Work task: Starting at the line that contains "Li -6.456 -3.728 5.5" and ending at the line that contains "Li -3.23 -0.002 6.797", the lines below are to be given again exactly, with nothing added.

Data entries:
Relaxed structures: Sr(111) on Li2O(111) (antifluorite structure)

The metal film is strained to fit the substrate, and the learned potential PET-MAD placed it. DFT then relaxed the substrate's upper half and the film's two nearest planes, with the rest of the film rigid.

The strained film alone (28 Sr atoms), relaxed in r2SCAN+rVV10:
28
Lattice="-9.6772 5.5872 0 -9.6773 -5.5872 0 0 0 33.7726" pbc="T T F"
Sr -12.89 -1.86 17.699
Sr -8.738 -2.658 17.935
Sr -17.044 -1.08 17.902
Sr -1.818 -0.267 17.903
Sr -5.976 0.527 17.94
Sr -10.132 1.345 17.898
Sr -14.282 2.127 17.89
Sr -9.186 -5.06 21.346
Sr -10.607 -1.066 21.29
Sr -14.718 -0.278 21.289
Sr -3.665 1.355 21.291
Sr -7.834 2.12 21.347
Sr -11.971 2.945 21.339
Sr -6.435 -1.862 21.353
Sr -11.042 -3.457 24.833
Sr -4.13 -1.062 24.833
Sr -8.278 -0.264 24.833
Sr -12.425 0.534 24.833
Sr -16.572 1.332 24.833
Sr -5.513 2.929 24.833
Sr -9.66 3.727 24.833
Sr -8.738 -2.659 28.335
Sr -12.886 -1.86 28.335
Sr -17.033 -1.062 28.335
Sr -1.826 -0.264 28.335
Sr -5.973 0.534 28.335
Sr -10.121 1.332 28.335
Sr -14.268 2.13 28.335

The substrate's slab alone (96 Li and 48 O atoms), relaxed in r2SCAN+rVV10:
144
Lattice="-9.6772 5.5872 0 -9.6773 -5.5872 0 0 0 33.7726" pbc="T T F"
Li -9.682 -3.729 5.5
Li -6.456 -3.728 5.5
Li -14.521 -0.935 5.5
Li -11.295 -0.935 5.5
Li -8.069 -0.935 5.5
Li -4.844 -0.935 5.5
Li -1.618 -0.935 5.5
Li -12.908 1.859 5.5
Li -9.682 1.859 5.5
Li -6.456 1.859 5.5
Li -3.231 1.859 5.5
Li -8.069 4.652 5.5
O -12.907 -1.866 6.133
O -9.681 -1.866 6.133
O -6.455 -1.866 6.133
O -17.745 0.928 6.133
O -14.519 0.928 6.133
O -11.294 0.928 6.133
O -8.068 0.928 6.133
O -4.842 0.928 6.133
O -1.616 0.928 6.133
O -12.907 3.721 6.133
O -9.681 3.721 6.133
O -6.455 3.721 6.133
Li -11.295 -2.796 6.797
Li -8.069 -2.796 6.797
Li -4.843 -2.796 6.797
Li -16.133 -0.002 6.797
Li -12.908 -0.002 6.797
Li -9.682 -0.002 6.797
Li -6.456 -0.002 6.797
Li -3.23 -0.002 6.797
Li -0.005 -0.002 6.797
Li -11.295 2.791 6.797
Li -8.069 2.791 6.797
Li -4.843 2.791 6.797
Li -12.903 -1.864 8.118
Li -9.677 -1.864 8.118
Li -6.452 -1.864 8.118
Li -17.742 0.929 8.118
Li -14.516 0.929 8.118
Li -11.29 0.929 8.118
Li -8.065 0.929 8.118
Li -4.839 0.929 8.118
Li -1.613 0.929 8.118
Li -12.903 3.723 8.118
Li -9.677 3.723 8.118
Li -6.452 3.723 8.118
O -9.675 -5.587 8.782
O -14.514 -2.793 8.782
O -11.288 -2.793 8.782
O -8.062 -2.793 8.782
O -4.837 -2.793 8.782
O -16.127 0 8.782
O -12.901 0 8.782
O -9.675 0 8.782
O -6.449 0 8.782
O -3.224 0 8.782
O -11.288 2.794 8.782
O -8.062 2.794 8.782
Li -9.677 -3.725 9.442
Li -6.452 -3.725 9.442
Li -14.516 -0.931 9.442
Li -11.29 -0.931 9.442
Li -8.064 -0.931 9.442
Li -4.839 -0.931 9.442
Li -1.613 -0.931 9.442
Li -12.903 1.862 9.442
Li -9.677 1.862 9.442
Li -6.452 1.862 9.442
Li -3.226 1.862 9.442
Li -8.064 4.656 9.442
Li -11.29 -2.794 10.759
Li -8.064 -2.794 10.759
Li -4.839 -2.794 10.759
Li -16.129 0 10.759
Li -12.903 0 10.759
Li -9.677 0 10.759
Li -6.452 0 10.759
Li -3.226 0 10.759
Li 0 0 10.759
Li -11.29 2.794 10.759
Li -8.064 2.794 10.759
Li -4.839 2.794 10.759
O -12.901 -3.725 11.419
O -9.675 -3.725 11.419
O -17.739 -0.931 11.419
O -14.514 -0.931 11.419
O -11.288 -0.931 11.419
O -8.062 -0.931 11.419
O -4.836 -0.931 11.419
O -16.127 1.863 11.419
O -12.901 1.862 11.419
O -9.675 1.863 11.419
O -6.449 1.863 11.419
O -11.288 4.656 11.419
Li -11.289 -4.654 12.083
Li -8.064 -4.654 12.083
Li -16.128 -1.86 12.083
Li -12.902 -1.86 12.083
Li -9.676 -1.86 12.083
Li -6.451 -1.86 12.083
Li -3.225 -1.86 12.083
Li -14.515 0.933 12.083
Li -11.289 0.934 12.083
Li -8.064 0.934 12.083
Li -4.838 0.934 12.083
Li -9.676 3.727 12.083
Li -9.68 -3.723 13.407
Li -6.454 -3.723 13.407
Li -14.518 -0.929 13.407
Li -11.292 -0.929 13.407
Li -8.067 -0.929 13.407
Li -4.841 -0.929 13.407
Li -1.615 -0.929 13.407
Li -12.905 1.865 13.407
Li -9.68 1.865 13.407
Li -6.454 1.865 13.407
Li -3.228 1.864 13.407
Li -8.067 4.658 13.407
O -11.29 -4.651 14.068
O -8.065 -4.651 14.068
O -16.129 -1.858 14.068
O -12.903 -1.858 14.068
O -9.677 -1.858 14.068
O -6.452 -1.858 14.068
O -3.226 -1.858 14.068
O -14.516 0.936 14.068
O -11.29 0.936 14.068
O -8.065 0.936 14.068
O -4.839 0.936 14.068
O -9.677 3.729 14.068
Li -9.678 -5.584 14.705
Li -14.516 -2.791 14.705
Li -11.29 -2.791 14.705
Li -8.065 -2.791 14.705
Li -4.839 -2.791 14.705
Li -16.129 0.003 14.705
Li -12.903 0.003 14.705
Li -9.677 0.003 14.705
Li -6.452 0.003 14.705
Li -3.226 0.003 14.705
Li -11.29 2.797 14.705
Li -8.065 2.797 14.705

The strained film alone (28 Sr atoms), relaxed in r2SCAN+rVV10:
28
Lattice="-9.6772 5.5872 0 -9.6773 -5.5872 0 0 0 33.7726" pbc="T T F"
Sr -9.066 -3.051 17.01
Sr -13.213 -2.253 17.01
Sr -2.154 -0.657 17.01
Sr -6.301 0.142 17.01
Sr -10.448 0.94 17.01
Sr -14.596 1.738 17.01
Sr -7.684 4.132 17.01
Sr -9.523 -5.449 20.491
Sr -6.758 -2.257 20.491
Sr -10.905 -1.458 20.491
Sr -15.053 -0.66 20.491
Sr -3.993 0.936 20.491
Sr -8.14 1.734 20.491
Sr -12.288 2.532 20.491
Sr -11.37 -3.86 24
Sr -4.458 -1.465 24
Sr -8.605 -0.667 24
Sr -12.753 0.131 24
Sr -16.9 0.929 24
Sr -5.841 2.525 24
Sr -9.988 3.324 24
Sr -9.066 -3.062 27.502
Sr -13.214 -2.264 27.502
Sr -2.154 -0.667 27.502
Sr -6.301 0.131 27.502
Sr -10.449 0.929 27.502
Sr -14.596 1.727 27.502
Sr -7.684 4.122 27.502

Result of this exercise:
Li -6.456 -3.728 5.5
Li -14.521 -0.935 5.5
Li -11.295 -0.935 5.5
Li -8.069 -0.935 5.5
Li -4.844 -0.935 5.5
Li -1.618 -0.935 5.5
Li -12.908 1.859 5.5
Li -9.682 1.859 5.5
Li -6.456 1.859 5.5
Li -3.231 1.859 5.5
Li -8.069 4.652 5.5
O -12.907 -1.866 6.133
O -9.681 -1.866 6.133
O -6.455 -1.866 6.133
O -17.745 0.928 6.133
O -14.519 0.928 6.133
O -11.294 0.928 6.133
O -8.068 0.928 6.133
O -4.842 0.928 6.133
O -1.616 0.928 6.133
O -12.907 3.721 6.133
O -9.681 3.721 6.133
O -6.455 3.721 6.133
Li -11.295 -2.796 6.797
Li -8.069 -2.796 6.797
Li -4.843 -2.796 6.797
Li -16.133 -0.002 6.797
Li -12.908 -0.002 6.797
Li -9.682 -0.002 6.797
Li -6.456 -0.002 6.797
Li -3.23 -0.002 6.797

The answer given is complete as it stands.